**PROBLEM TO WORK ON:**
The following entries are to be retyped in full, exactly as written.

EXERCISE INPUTS START

PBE predicts that the (001) surface of TaNbW2 (C2/c) (4.6 Å film) has an E<sub>vac</sub> − E<sub>F</sub> of 4.53 eV.

SevenNet-l3i5 (machine-learned potential) predicts that CoCuAl (F-43m) (remark: without LO-TO splitting) has a highest Γ-point phonon frequency of 308 cm-1.

r2SCAN predicts that a neutral N vacancy in wurtzite InN (P63mc) (36-atom cell) has a mean outward relaxation of the nearest neighbours around the defect of -0.046 Å and a largest atomic shift in the host crystal of 0.051 Å.

SevenNet-l3i5+D3(BJ) (machine-learned potential) predicts that a neutral As antisite on the Sb site in Ga<sub>3</sub>As<sub>2</sub>Sb (Cm, monoclinic) (30-atom supercell, referenced to the pure elements) has a ΔE<sub>f</sub> of -0.46 eV.

r²SCAN+rVV10 predicts that an atomically thin sheet of 3R-MoSe<sub>2</sub> (R3m, rhombohedral) (1 ML) has an electron effective mass of 0.50 m_0.

HSE06 predicts that the (11-20) surface of Al<sub>2</sub>AsSb (R3m, rhombohedral) (10.6 Å slab) has a valence band maximum below the vacuum level of 5.41 eV.

PET-MAD-S 1.6 (machine-learned potential) gives Nb2SiN (Amm2) a formation energy from the elements of -0.61 eV/atom.

PBEsol gives InGaAl4As4Sb2 (Cm) a mass per unit volume of 4.518 g/cm3, a ⟨d<sub>NN</sub>⟩ of 2.504 Å, a lattice parameter a of 7.208 Å, a lattice constant b of 12.53 Å, a lattice parameter c of 7.208 Å and a conventional-cell β of 109.4 deg.

PBE+D3(BJ) gives a neutral Se monovacancy (site 4 of 4) in WMo<sub>3</sub>S<sub>4</sub>Se<sub>4</sub> (Pm, monoclinic) (24 atoms per supercell) a mean outward relaxation of the nearest neighbours around the defect of -0.053 Å and a largest atomic shift in the host crystal of 0.067 Å.

optB86b-vdW gives an atomically thin sheet of Mo<sub>4</sub>STe<sub>7</sub> (Pm, monoclinic) (1 ML) (remark: doubtful) an E<sub>vac</sub> − E<sub>F</sub> of 4.54 eV.

PET-OMAD-S (machine-learned potential) predicts that In<sub>5</sub>Ga<sub>2</sub>AlP<sub>8</sub> (Pm, monoclinic) has a bulk elastic modulus of 69 GPa.

PBE predicts that the (110) surface of MnPtAs (F-43m) (8.4 Å film) (remark: doubtful: it includes the strain energy of another functional's geometry) has a surface energy of 1.03 J/m^2.

PBEsol gives the (11-20) surface of InGa2Sb2Bi (P3m1) (6.7 Å film) an E<sub>vac</sub> − E<sub>F</sub> of 4.48 eV.

r²SCAN+rVV10 gives a neutral O monovacancy (4-fold site) in ScLaBiFeO<sub>6</sub> (R3, rhombohedral) (30-atom supercell, referenced to the pure elements) (remark: not the ground state; doubtful: it includes the strain energy of another functional's geometry) a ΔE<sub>f</sub> of 5.01 eV.

r2SCAN predicts that the (0001) surface of rh-In<sub>2</sub>O<sub>3</sub> (4.9 Å slab) has an EA of 4.05 eV. When In2O3 (Ia-3) is measured, the electron affinity is 4.5 eV.

PBEsol predicts that CuAuIn2 (Cmmm) has a formation energy from the elements of -0.02 eV/atom.

PET-OMAD-S+D3(BJ) (machine-learned potential) predicts that Li<sub>4</sub>Zn<sub>3</sub>CdP<sub>4</sub> (P-43m, cubic) has a VRH shear modulus G of 52.33 GPa, a Hill-averaged Young's modulus of 127.2 GPa, an ω<sub>max</sub>(Γ) of the simulation cell of 441.8 cm-1, an energy of mixing ΔE<sub>mix</sub> (reference states: LiZnP and LiCdP, both in space group F-43m) of 8.535 meV atom⁻¹, a ν<sub>VRH</sub> of 0.215 and a longitudinal wave speed c<sub>L</sub> in a polycrystal of 5.880 km/s.

PBE predicts that Br substituting for S in Hf2S (P63/mmc) (1 in 8) has a lattice parameter a of 3.378 Å, a lattice parameter c of 11.94 Å, a mean distance between the dopant and its 6 nearest neighbours of 2.748 Å and a relative change in volume per atom of 1.014 %.

PBE gives the (111) surface of Sn (Fm-3m, cubic) (11.2 Å slab) a ⟨d<sub>NN</sub>⟩ of 3.332 Å, a film thickness (nucleus to nucleus) of 8.288 Å and a shortest interatomic distance of 3.332 Å.

LDA gives an atomically thin sheet of YLuCl<sub>6</sub> (C2, monoclinic) (4L) an EA of 3.76 eV.

PBE predicts that BeTiB (P-6m2, hexagonal) has a density of electronic states g(E) within roughly 0.2 eV on either side of the Fermi level of 0.400 states/eV per atom and an avg. Fermi velocity v<sub>F</sub> of 4.788 10⁵ m/s.

PBEsol gives Ga<sub>3</sub>Al<sub>2</sub>PAs<sub>4</sub> (Cm, monoclinic) an electron effective mass of 0.08 m_0.

r2SCAN predicts that the (010) surface of MnPd<sub>4</sub>Zn (P2<sub>1</sub>/m, monoclinic) (4.1 Å slab) (remark: not the ground state; doubtful) has a spin polarization P close to the Fermi level of -6.23 %.

PBEsol predicts that HfTiO4 (Cm) has a lattice parameter a of 12.72 Å, a lattice constant b of 3.857 Å, a lattice parameter c of 6.725 Å and a conventional-cell β of 107.1 deg.

rSCAN gives HgZn5Se2Te4 (P3m1) a theoretical largest gap near E<sub>F</sub> of 0.761 eV and a theoretical HOMO-LUMO energy gap ΔE<sub>HL</sub> of 0.761 eV.

PET-OMat-S (machine-learned potential) gives HfNb<sub>2</sub>CN<sub>2</sub> (Immm, orthorhombic) a V/N of 11.5 Å^3/atom.

SCAN gives the (100) surface of CaMgH4 (P21/m) (5.8 Å film) an EA of 2.81 eV.

LDA gives the (10-10) surface of epsilon-TiO (7.3 Å slab) an E<sub>vac</sub> − E<sub>F</sub> of 3.54 eV. Experimentally, TiO (phase not stated) has a work function of 4.7 eV (photoemission spectroscopy).

PBE gives Pd<sub>4</sub>Pt<sub>2</sub>Ge<sub>3</sub> (Amm2, orthorhombic) a density of electronic states g(E) within roughly 0.4 eV on either side of the Fermi level of 0.244 states/eV per atom and an energy of mixing ΔE<sub>mix</sub> (reference states: Pt<sub>2</sub>Ge and Pd<sub>2</sub>Ge, both in space group P-62m) of -29.09 meV atom⁻¹.

PBE gives neutral interstitial Pb in YPb<sub>2</sub>TaO<sub>6</sub> (Amm2, orthorhombic) (30 atoms per supercell) a theoretical largest gap near E<sub>F</sub> of 0.329 eV and a theoretical HOMO-LUMO energy gap ΔE<sub>HL</sub> of 0.000 eV.

PBE gives the (10-10) surface of hcp Tc (P63/mmc) (11.8 Å film) an E<sub>vac</sub> − E<sub>F</sub> of 4.45 eV. As measured, Tc (P63/mmc) has a work function of 4.88 eV (polycrystal).

PBE gives a slab model of the (10-10) surface of La (thickness t ≈ 10 Å) a density of electronic states g(E) within roughly 0.2 eV on either side of the Fermi level of 1.887 states/eV per atom.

EXERCISE INPUTS END

**SOLUTION TO THE EXERCISE:**
PBE predicts that the (001) surface of TaNbW2 (C2/c) (4.6 Å film) has an E<sub>vac</sub> − E<sub>F</sub> of 4.53 eV.

SevenNet-l3i5 (machine-learned potential) predicts that CoCuAl (F-43m) (remark: without LO-TO splitting) has a highest Γ-point phonon frequency of 308 cm-1.

r2SCAN predicts that a neutral N vacancy in wurtzite InN (P63mc) (36-atom cell) has a mean outward relaxation of the nearest neighbours around the defect of -0.046 Å and a largest atomic shift in the host crystal of 0.051 Å.

SevenNet-l3i5+D3(BJ) (machine-learned potential) predicts that a neutral As antisite on the Sb site in Ga<sub>3</sub>As<sub>2</sub>Sb (Cm, monoclinic) (30-atom supercell, referenced to the pure elements) has a ΔE<sub>f</sub> of -0.46 eV.

r²SCAN+rVV10 predicts that an atomically thin sheet of 3R-MoSe<sub>2</sub> (R3m, rhombohedral) (1 ML) has an electron effective mass of 0.50 m_0.

HSE06 predicts that the (11-20) surface of Al<sub>2</sub>AsSb (R3m, rhombohedral) (10.6 Å slab) has a valence band maximum below the vacuum level of 5.41 eV.

PET-MAD-S 1.6 (machine-learned potential) gives Nb2SiN (Amm2) a formation energy from the elements of -0.61 eV/atom.

PBEsol gives InGaAl4As4Sb2 (Cm) a mass per unit volume of 4.518 g/cm3, a ⟨d<sub>NN</sub>⟩ of 2.504 Å, a lattice parameter a of 7.208 Å, a lattice constant b of 12.53 Å, a lattice parameter c of 7.208 Å and a conventional-cell β of 109.4 deg.

PBE+D3(BJ) gives a neutral Se monovacancy (site 4 of 4) in WMo<sub>3</sub>S<sub>4</sub>Se<sub>4</sub> (Pm, monoclinic) (24 atoms per supercell) a mean outward relaxation of the nearest neighbours around the defect of -0.053 Å and a largest atomic shift in the host crystal of 0.067 Å.

optB86b-vdW gives an atomically thin sheet of Mo<sub>4</sub>STe<sub>7</sub> (Pm, monoclinic) (1 ML) (remark: doubtful) an E<sub>vac</sub> − E<sub>F</sub> of 4.54 eV.

PET-OMAD-S (machine-learned potential) predicts that In<sub>5</sub>Ga<sub>2</sub>AlP<sub>8</sub> (Pm, monoclinic) has a bulk elastic modulus of 69 GPa.

PBE predicts that the (110) surface of MnPtAs (F-43m) (8.4 Å film) (remark: doubtful: it includes the strain energy of another functional's geometry) has a surface energy of 1.03 J/m^2.

PBEsol gives the (11-20) surface of InGa2Sb2Bi (P3m1) (6.7 Å film) an E<sub>vac</sub> − E<sub>F</sub> of 4.48 eV.

r²SCAN+rVV10 gives a neutral O monovacancy (4-fold site) in ScLaBiFeO<sub>6</sub> (R3, rhombohedral) (30-atom supercell, referenced to the pure elements) (remark: not the ground state; doubtful: it includes the strain energy of another functional's geometry) a ΔE<sub>f</sub> of 5.01 eV.

r2SCAN predicts that the (0001) surface of rh-In<sub>2</sub>O<sub>3</sub> (4.9 Å slab) has an EA of 4.05 eV. When In2O3 (Ia-3) is measured, the electron affinity is 4.5 eV.

PBEsol predicts that CuAuIn2 (Cmmm) has a formation energy from the elements of -0.02 eV/atom.

PET-OMAD-S+D3(BJ) (machine-learned potential) predicts that Li<sub>4</sub>Zn<sub>3</sub>CdP<sub>4</sub> (P-43m, cubic) has a VRH shear modulus G of 52.33 GPa, a Hill-averaged Young's modulus of 127.2 GPa, an ω<sub>max</sub>(Γ) of the simulation cell of 441.8 cm-1, an energy of mixing ΔE<sub>mix</sub> (reference states: LiZnP and LiCdP, both in space group F-43m) of 8.535 meV atom⁻¹, a ν<sub>VRH</sub> of 0.215 and a longitudinal wave speed c<sub>L</sub> in a polycrystal of 5.880 km/s.

PBE predicts that Br substituting for S in Hf2S (P63/mmc) (1 in 8) has a lattice parameter a of 3.378 Å, a lattice parameter c of 11.94 Å, a mean distance between the dopant and its 6 nearest neighbours of 2.748 Å and a relative change in volume per atom of 1.014 %.

PBE gives the (111) surface of Sn (Fm-3m, cubic) (11.2 Å slab) a ⟨d<sub>NN</sub>⟩ of 3.332 Å, a film thickness (nucleus to nucleus) of 8.288 Å and a shortest interatomic distance of 3.332 Å.

LDA gives an atomically thin sheet of YLuCl<sub>6</sub> (C2, monoclinic) (4L) an EA of 3.76 eV.

PBE predicts that BeTiB (P-6m2, hexagonal) has a density of electronic states g(E) within roughly 0.2 eV on either side of the Fermi level of 0.400 states/eV per atom and an avg. Fermi velocity v<sub>F</sub> of 4.788 10⁵ m/s.

PBEsol gives Ga<sub>3</sub>Al<sub>2</sub>PAs<sub>4</sub> (Cm, monoclinic) an electron effective mass of 0.08 m_0.

r2SCAN predicts that the (010) surface of MnPd<sub>4</sub>Zn (P2<sub>1</sub>/m, monoclinic) (4.1 Å slab) (remark: not the ground state; doubtful) has a spin polarization P close to the Fermi level of -6.23 %.

PBEsol predicts that HfTiO4 (Cm) has a lattice parameter a of 12.72 Å, a lattice constant b of 3.857 Å, a lattice parameter c of 6.725 Å and a conventional-cell β of 107.1 deg.

rSCAN gives HgZn5Se2Te4 (P3m1) a theoretical largest gap near E<sub>F</sub> of 0.761 eV and a theoretical HOMO-LUMO energy gap ΔE<sub>HL</sub> of 0.761 eV.

PET-OMat-S (machine-learned potential) gives HfNb<sub>2</sub>CN<sub>2</sub> (Immm, orthorhombic) a V/N of 11.5 Å^3/atom.

SCAN gives the (100) surface of CaMgH4 (P21/m) (5.8 Å film) an EA of 2.81 eV.

LDA gives the (10-10) surface of epsilon-TiO (7.3 Å slab) an E<sub>vac</sub> − E<sub>F</sub> of 3.54 eV. Experimentally, TiO (phase not stated) has a work function of 4.7 eV (photoemission spectroscopy).

PBE gives Pd<sub>4</sub>Pt<sub>2</sub>Ge<sub>3</sub> (Amm2, orthorhombic) a density of electronic states g(E) within roughly 0.4 eV on either side of the Fermi level of 0.244 states/eV per atom and an energy of mixing ΔE<sub>mix</sub> (reference states: Pt<sub>2</sub>Ge and Pd<sub>2</sub>Ge, both in space group P-62m) of -29.09 meV atom⁻¹.

PBE gives neutral interstitial Pb in YPb<sub>2</sub>TaO<sub>6</sub> (Amm2, orthorhombic) (30 atoms per supercell) a theoretical largest gap near E<sub>F</sub> of 0.329 eV and a theoretical HOMO-LUMO energy gap ΔE<sub>HL</sub> of 0.000 eV.

PBE gives the (10-10) surface of hcp Tc (P63/mmc) (11.8 Å film) an E<sub>vac</sub> − E<sub>F</sub> of 4.45 eV. As measured, Tc (P63/mmc) has a work function of 4.88 eV (polycrystal).

PBE gives a slab model of the (10-10) surface of La (thickness t ≈ 10 Å) a density of electronic states g(E) within roughly 0.2 eV on either side of the Fermi level of 1.887 states/eV per atom.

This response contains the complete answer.